### WHAT THE TASK ASKS
Among the lines below, keep only those from the one containing "polar o-ZrO2 with" through the one containing "rutile TiO2 with", and reproduce them exactly.

### Stored items
formula	symmetry	case	functional	remark	result
clean (10-10)-oriented AlN surface	-	N atom (in C2H6N; bonded to 2 C, and to Al of the surface) of reacted SiMe2(NMe2)2 (split into C4H12NSi (on Al and N) and C2H6N (on Al)), adsorbed at a surface density of 1.08 × 10¹⁴ per cm²	r2SCAN ΔSCF on r2SCAN+rVV10 geometries	not checked against measurements; other products may be lower	core-level N 1s binding-energy shift (relative to N bonded to 2 C and Si in gaseous SiMe2(NMe2)2) -1.23 eV; initial-state part of the N 1s shift (relative to N bonded to 2 C and Si in gaseous SiMe2(NMe2)2) 0.04 eV; final-state (screening) part of the N 1s shift (relative to N bonded to 2 C and Si in gaseous SiMe2(NMe2)2) -1.27 eV
OH-covered Ni-terminated δ-Ni2Si(100), indexed with b < a < c	-	surface cell area 1.05 nm²	RPBE//rev-vdW-DF2	not checked against measurements; the surface itself rearranges	mean formation energy per adsorbate (7.6 per nm², against H2O(g) and H2(g)) -0.11 eV; mean formation energy per adsorbate (9.6 per nm², against H2O(g) and H2(g)) -0.03 eV; mean formation energy per adsorbate (11.5 per nm², against H2O(g) and H2(g)) 0.05 eV; mean formation energy per adsorbate (13.4 per nm², against H2O(g) and H2(g)) 0.28 eV
α-cristobalite SiO2(101) slab with single (Q3) silanols at a coverage of 4.9 nm⁻²	-	surface O atom (bonded to Si, and to Si of the adsorbate; 0.1 Å above the adsorbate-free surface's top heavy atom) beside the adsorbed product of the step O-SiH2(NEt2)* + H → O-SiH(NEt2)* + H2 (earlier: SiH2(NEt2)2 binds at O-H and loses NEt2 as HNEt2), adsorbed at a surface density of 0.61 × 10¹⁴ per cm²	r2SCAN ΔSCF on r2SCAN+rVV10 geometries	its lab check passed, but had no case like this; the product may have lower forms	core-level O 1s binding energy (from the vacuum level of the adsorbate-free surface, calibrated to one measured line) 537.79 eV; core-level O 1s binding-energy shift (relative to the substrate's own line) -0.18 eV; initial-state part of the O 1s shift (relative to the substrate's own line) 0.04 eV; final-state (screening) part of the O 1s shift (relative to the substrate's own line) -0.22 eV
orthorhombic Pca2₁ Hf0.5Zr0.5O2	-	ε_biax = -1%, (101) film, one Hf16Zr16O64 SQS, monodomain, axes: 1 long, 3 along P (P = 0 in fluorite)	r2SCAN+rVV10	not checked against measurements	elastic constant C44 97 GPa; elastic constant C55 101 GPa; elastic constant C66 142 GPa
H-passivated Si(001)-(2×1)	-	reaction GaCl3(g) + H* → GaCl2* + HCl(g) (exchange with a surface group; the two bonds swap partners) at a surface Si atom, 2.36 nm² surface cell	transition-state theory on ωB97M-V//r2SCAN+rVV10 with a CCSD(T) cluster correction	not checked against measurements	log10 of the rate of crossing the barrier in s⁻¹ (from the gas at 1 Torr, per free site, 400 °C) -4.0; log10 of the rate of crossing the barrier in s⁻¹ (from the gas at 1 Torr, per free site, 600 °C) -2.5; log10 of the rate of crossing the barrier in s⁻¹ (from the gas at 1 Torr, per free site, 800 °C) -1.5; log10 of the rate of crossing the barrier in s⁻¹ (from the gas at 1 Torr, per free site, 1000 °C) -0.8; log10 of the rate constant of crossing the barrier in s⁻¹ (from the adsorbed state, 400 °C) 2.5; log10 of the rate constant of crossing the barrier in s⁻¹ (from the adsorbed state, 600 °C) 4.9
an isolated pair of neutral Y and Ta atoms	-	lowest electronic state found	scalar-relativistic r2SCAN	-	highest occupied orbital energy (0.8 Å apart) -5.47 eV; highest occupied orbital energy (0.9 Å apart) -4.73 eV; highest occupied orbital energy (1 Å apart) -5.05 eV; highest occupied orbital energy (1.1 Å apart) -4.78 eV; highest occupied orbital energy (1.2 Å apart) -4.05 eV; highest occupied orbital energy (1.3 Å apart) -3.61 eV
amorphous SiOCN with 11% H (modelled as Si40O40N18C10H14)	-	reaction Si-N + HF → Si-F + H-N of one molecule with one Si-N bond, at one 1.72 Å bond picked as typical, with the attacked Si bonded to 2 O and 2 N, and the leaving N to 3 Si at angles of 122° and 127° to the bond	PBE0-D3(BJ) on r2SCAN+rVV10 geometries	the same calculation in r2SCAN+rVV10 missed its lab check on reaction energies; the glass is a bond-switching model; the attacked bond doesn't fully break	reaction energy (from the free gas and the empty glass, negative if favourable) 0.57 eV
reaction AlH2(acac)* → AlH(acac)* + H* on Ni(111)	-	acac: acetylacetonate	r2SCAN+rVV10//rev-vdW-DF2	this method puts whole depositions too far uphill; a bond is so stretched that an adsorbate may be little more than its pieces; a pose with a barely broken bond is lower	reaction energy (each species adsorbed separately) -0.69 eV
(111) face of TiN with a full O adlayer, one-third H-capped, occupying the positions of the missing next N layer	-	C atom (bonded to 3 F and C; one of 2 alike) of intact adsorbed hexafluoroacetylacetone (enol), adsorbed at a surface density of 1.08 × 10¹⁴ per cm²	r2SCAN+rVV10	an idealized termination; a bond of the surface opens	shortest bond length C-F 1.34 Å; longest bond length C-F 1.36 Å; bond length C-C 1.50 Å; height above the adsorbate-free surface's top heavy atom 3.3 Å
aqueous cleavage of the Si-Si bond of Si(OH)-Si under the dimer of a nine-atom cage cut from Si(100) and capped with H (a cluster model of silicon) by F⁻	-	1 M etchant, 3 more waters treated explicitly, associative channel	r2SCAN-D4/SMD//B3LYP-D4	this method missed its lab check	Gibbs energy of the product complex relative to the separated reactants (25 °C) -55.9 kJ/mol
Σ17 (334)[1-10] symmetric tilt grain boundary in bcc W	-	-	LAK + Landauer transport	the same calculation in r2SCAN missed its lab check	specific resistance 1.70 fΩ m²; mean electron reflection probability 55.4 %; Landauer conductance per area 0.3269 ×10¹⁵ S/m²
inward hopping of H atoms at the IrAl(110) surface with Al/Ir termination	-	the most weakly bound atom of an adsorbed layer of 9.8 H atoms/nm² (5 per cell), with the others left on the surface, from its most stable site up to 2.15 Å deep to that 2.15 to 4.3 Å deep, no tunneling	RPBE + harmonic transition-state theory on rescaled rev-vdW-DF2 geometries and vibrations	not checked against measurements	log10 of the rate constant in s⁻¹ (200 °C) 5.3; log10 of the rate constant in s⁻¹ (300 °C) 6.7; log10 of the rate constant in s⁻¹ (400 °C) 7.7
gaseous Ir(acac)(chd)⁺	-	doublet, cation of: (acetylacetonato)(1,3-cyclohexadiene)iridium	ωB97X-D3(BJ)	-	Hirshfeld charge on the Ir atom 0.47 e; Hirshfeld charge on the acetylacetonato ligand 0.08 e; Hirshfeld charge on the 1,3-cyclohexadiene ligand 0.46 e; Hirshfeld spin population on the Ir atom 0.95; Hirshfeld spin population on the acetylacetonato ligand 0.04; Hirshfeld spin population on the 1,3-cyclohexadiene ligand 0.01
CH3CH2OH adsorbed on the Cu(111) surface	-	-	rev-vdW-DF2	-	zero-point energy change on adsorption 0.02 eV; net Bader charge on the adsorbate -0.01 e; work function change on adsorption (one adsorbate per 0.9 nm²) -0.81 eV; highest harmonic wavenumber of the adsorbate 3571 cm-1
amorphous Ga-Zn oxide (Ga:Zn = 1:5)	-	Ga atom (neighbours O at 1.82, 1.83, 1.85 and 1.94 Å; nearest metal Zn at 2.99 Å; 3.6 Å from the defect) at interstitial H (charge +1; as a hydroxyl; nearest metals Zn at 2.6 Å, Zn at 2.7 Å, Zn at 2.8 Å, Zn at 3.0 Å and Zn at 3.0 Å)	r2SCAN meta-GGA	not checked against measurements; a learned potential made the glass; includes a lasting rearrangement of the glass; without the cell's charged background, about 0.2 eV higher per unit of positive charge; with the core hole its sign may differ	initial-state Ga 1s binding-energy shift (relative to its element's mean in the defect-free film) -0.18 eV; initial-state Ga 1s binding-energy shift (relative to the same atom without the defect) -0.30 eV
F atom transfer from adsorbed SiF2 to the Si-terminated Mo3Si(110) surface, leaving SiF*	-	-	rev-vdW-DF2	this method missed its lab check	activation barrier from the adsorbed reactant 0.60 eV; energy of the transition state relative to the gas-phase reactant -1.35 eV
SiO2 on Si0.75Ge0.25(001) strained to Si	-	Si dangling bond (backed by two Si and one Ge, a model of the Pb1 centre) near the interface, 1.0 Å into the Si0.75Ge0.25 from interface 1, total charge 0, reaction: Si-H + H2O → Si-OH + H2	RPBE + transition-state theory with a kT/h prefactor	one path at one site in one model; the products have a lower arrangement; not checked against measurements	log10 of the zero-point-corrected reverse rate per second (at 125 °C) -3.4; log10 of the zero-point-corrected reverse rate per second (at 400 °C) 3.5
polar o-ZrO2 with 3.12% of the cations replaced by Ca and 1.56% of the O sites left vacant as compensation	-	film constrained in plane to the (111) net of the polar phase, biaxially strained by +1%, own lowest-energy orientation, alloy modeled by one Zr31CaO63 SQS	DFT (PBEsol)	not checked against measurements	shortest edge of the pseudocubic cell 5.076 Å; middle edge of the pseudocubic cell 5.104 Å; longest edge of the pseudocubic cell 5.281 Å
rutile TiO2 with 2 Sc for Ti and 1 O vacancy in 8 formula units	-	lowest arrangement found, (101) film clamped to the lattice of SnO2, space group P1	r2SCAN+rVV10	not checked against measurements	share of O in the valence band edge 0.98; share of Ti in the conduction band edge 0.89; share of O in the conduction band edge 0.09
InGaZnO4 (amorphous, low density, 4.75 g/cm³)	-	In atom (with a share of the trapped electrons; neighbours O at 2.10, 2.16, 2.18, 2.20 and 2.57 Å; nearest metal In at 3.04 Å; 1.93 Å from the defect) at an O vacancy (charge 0; the missing O was bonded to 3 In; nearest metals In at 1.8 Å, In at 1.9 Å, In at 2.3 Å, Ga at 3.2 Å and Zn at 3.6 Å)	r2SCAN meta-GGA	not checked against measurements; a learned potential made the glass; with the core hole its sign may differ	initial-state In 1s binding-energy shift (relative to its element's mean in the defect-free film) -0.02 eV; initial-state In 1s binding-energy shift (relative to the same atom without the defect) 0.56 eV
amorphous In-Ga-Zn oxide (In:Ga:Zn = 1:1:4)	-	O atom (bonded to 2 Ga and 1 Zn at 1.82 to 1.92 Å), defect-free, quenched sample 2	r2SCAN with semicore states	such values missed their lab check; a learned potential made the glass	quadrupole coupling C_Q of ¹⁷O 4.65 MHz
CuAl	C2/m	point defect Ni_Cu, Cu site, Wyckoff position 4i, nearest neighbor Al at 2.49 Å, β = 125°	r2SCAN meta-GGA	not checked against measurements	formation energy relative to that of Ni's most stable site (extreme Cu-rich limit, where a native defect costs no energy) 0.05 eV; formation energy relative to that of Ni's most stable site (extreme Al-rich limit, where a native defect costs no energy) 0.05 eV; formation energy relative to that of Ni's most stable site (chemical potentials midway between their two extremes) 0.05 eV
the reaction CH3CHC(C)O* + O* → CH2CHC(C)O* + OH* on Mo(321)	-	-	harmonic transition-state theory on r2SCAN+rVV10//rev-vdW-DF2	the same calculation in rev-vdW-DF2 missed its lab check on barriers	log10 of the forward rate constant in s⁻¹ (200 °C, per site at unit coverages) -2.0; log10 of the forward rate constant in s⁻¹ (300 °C, per site at unit coverages) 0.7; log10 of the forward rate constant in s⁻¹ (400 °C, per site at unit coverages) 2.6; log10 of the backward rate constant in s⁻¹ (300 °C, per site at unit coverages) 0.3
a stack of MoS2, WS2 and WS2 (bottom to top) in AbA BcB AbA stacking	-	sites lettered from the bottom, anions in capitals, strained to a common lattice	HSE06 on r2SCAN+rVV10 geometries	not checked against measurements	calculated band gap 1.40 eV
gas-phase reaction GeH3(vinyl) → GeH2 + C2H4	-	-	r2SCAN-D4//PBE0-D3(BJ)	not checked against measurements	activation enthalpy at 298 K (one step) 212.4 kJ/mol
gas-phase dissociative electron attachment e⁻ + MoCp2Cl2 → MoCp2Cl + Cl⁻	-	-	PBE0-D3(BJ)//ωB97X-D3(BJ)	not checked against measurements	thermochemical threshold energy at 0 K -0.65 eV
reaction (Cp)* → CHCHCHCHCH* on Ni/Si-terminated NiSi(010) (axes b < a < c)	-	-	harmonic transition-state theory on rev-vdW-DF2	this method missed its lab check on barriers; the surface itself rearranges; the barrier may be too low, as DFT didn't follow the whole path	log10 of the backward rate constant in s⁻¹ (300 °C) 5.7
H interstitial in amorphous In-Ga-Zn-O (In:Ga:Zn = 1:3:2)	-	charge -1, H coordinated by 2 Zn (1.68 Å, 1.72 Å), nearest-neighbour O of H at 2.40 Å	r2SCAN meta-GGA	a learned potential made the glass; this method's wavenumbers just missed their lab check	highest harmonic wavenumber of H 1564 cm-1; Bader charge of H -0.45 e
α-Al2O3	-	point defect Y_Al, neutral defects, 1 × 10²⁰ cm⁻³, directionally averaged	PBEsol (partly with r2SCAN force constants) + T-matrix and Boltzmann transport	the same calculation in r2SCAN missed its lab check	lattice thermal conductivity at 300 K (free paths limited by boundaries to 20 nm) 10.4 W/(m K); lattice thermal conductivity at 300 K (free paths limited by boundaries to 100 nm) 15.7 W/(m K); lattice thermal conductivity at 300 K (free paths limited by boundaries to 1000 nm) 22.0 W/(m K)
NH2⁺ formation by elimination of neutral SiH from gas-phase SiH(NH2)⁺	-	-	ωB97M-V//ωB97X-D3(BJ)	not checked against measurements	dissociation energy at 0 K 7.21 eV
bixbyite In2O3	-	nearest-neighbor C_O–Al_In pair, charge +4, C1 symmetry, local vibrational mode: the 5th highest of 7 found about its light atoms, mainly a stretch of O-Al	r2SCAN meta-GGA	further local modes may be missing	share of the mode's kinetic energy (on an O 1.77 Å from the defect's Al, the lower in share of 2 such) 0.02; angle of the motion from a ⟨110⟩ direction (for the defect's Al) 20 degrees
SiF4(ads) → SiF3(ads) + F(ads) on hexagonal MoSi2(10-11) (Si termination)	-	-	rev-vdW-DF2	not checked against measurements	reaction energy (each species adsorbed separately) -0.29 eV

### YOUR RESPONSE
polar o-ZrO2 with 3.12% of the cations replaced by Ca and 1.56% of the O sites left vacant as compensation	-	film constrained in plane to the (111) net of the polar phase, biaxially strained by +1%, own lowest-energy orientation, alloy modeled by one Zr31CaO63 SQS	DFT (PBEsol)	not checked against measurements	shortest edge of the pseudocubic cell 5.076 Å; middle edge of the pseudocubic cell 5.104 Å; longest edge of the pseudocubic cell 5.281 Å
rutile TiO2 with 2 Sc for Ti and 1 O vacancy in 8 formula units	-	lowest arrangement found, (101) film clamped to the lattice of SnO2, space group P1	r2SCAN+rVV10	not checked against measurements	share of O in the valence band edge 0.98; share of Ti in the conduction band edge 0.89; share of O in the conduction band edge 0.09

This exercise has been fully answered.